* Assigned task *
Set down exactly, from the records below, the line with "3. CuPt-ordered Ga0.5Al0.5As(11-20)" through the line with "8. KLaHf2O6 in", and nothing else.

(Collected data entries)
#####
Simulation summary

1. In2ZnTeSe3 in Cm, #8: r2SCAN meta-GGA conduction-band effective mass 0.14 m0
2. TiMoCoAl5 in P4/mmm, neutral Co-on-Al antisite (next to 8 Al and 4 Mo), 32-atom cell: DFT (PBE) N(E) within ~0.4 eV of EF 0.845 states/eV per atom, spin polarisation of the electronic states near the Fermi level -3.07 %, net magnetic moment of the simulation cell (spin only) 3.228 μB, highest spin moment of any atom 1.598 μB
3. CuPt-ordered Ga0.5Al0.5As(11-20) surface, film thickness 4.0 Å: DFT (PBEsol) theoretical bandgap 1.67 eV
4. MoTe4Br, neutral Mo-site vacancy (V(Mo)) in a sheet, supercell of 36 atoms: DFT-LDA ionization potential 5.20 eV
5. PtGe2 in Pnnm, #58, neutral Pt-site vacancy (V(Pt)), supercell of 24 atoms: DFT (PBEsol) mean radial displacement of the defect's first coordination shell (positive outward) -0.140 Å, maximum host-atom displacement 0.202 Å
6. ZrHf3C2N2 in I4/mmm, #139, O substitutional on N (O(N)), 1-in-8 replacement: MACE-MPA-0 (machine-learned potential) substitution energy E_sub -1.64 eV
7. MoTaC2 in P-6m2, #187: MACE-MPA-0 (machine-learned potential) enthalpy of formation -0.20 eV atom⁻¹
8. KLaHf2O6 in Imm2, (100) surface, 8.8 Å film: DFT (PBE) mean nearest-neighbour (NN) spacing 2.119 Å, extent of the slab's atomic coordinates along the surface normal 8.043 Å, minimum atomic pair distance r_min 1.939 Å
9. AlGaSc2N4 in I-4, #82: PET-OMat-S (machine-learned potential) enthalpy of formation -1.26 eV atom⁻¹
10. r-BN, free-standing 2D crystal, 1-layer: DFT-LDA electron affinity 1.72 eV [experiment: BN (cubic, F-43m): electron affinity = -0.3 eV]
11. HfZr5N6 in C2/m, (010) surface, 14.5 Å film: r2SCAN meta-GGA N(E) within ~0.2 eV of EF 0.356 states/eV per atom
12. Al2NiPt(100) surface in I4/mmm, #139, film thickness 4.1 Å: r2SCAN meta-GGA mean nearest-neighbour (NN) spacing 2.483 Å, extent of the slab's atomic coordinates along the surface normal 2.147 Å, minimum atomic pair distance r_min 2.436 Å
#####
* Exercise answer *
3. CuPt-ordered Ga0.5Al0.5As(11-20) surface, film thickness 4.0 Å: DFT (PBEsol) theoretical bandgap 1.67 eV
4. MoTe4Br, neutral Mo-site vacancy (V(Mo)) in a sheet, supercell of 36 atoms: DFT-LDA ionization potential 5.20 eV
5. PtGe2 in Pnnm, #58, neutral Pt-site vacancy (V(Pt)), supercell of 24 atoms: DFT (PBEsol) mean radial displacement of the defect's first coordination shell (positive outward) -0.140 Å, maximum host-atom displacement 0.202 Å
6. ZrHf3C2N2 in I4/mmm, #139, O substitutional on N (O(N)), 1-in-8 replacement: MACE-MPA-0 (machine-learned potential) substitution energy E_sub -1.64 eV
7. MoTaC2 in P-6m2, #187: MACE-MPA-0 (machine-learned potential) enthalpy of formation -0.20 eV atom⁻¹
8. KLaHf2O6 in Imm2, (100) surface, 8.8 Å film: DFT (PBE) mean nearest-neighbour (NN) spacing 2.119 Å, extent of the slab's atomic coordinates along the surface normal 8.043 Å, minimum atomic pair distance r_min 1.939 Å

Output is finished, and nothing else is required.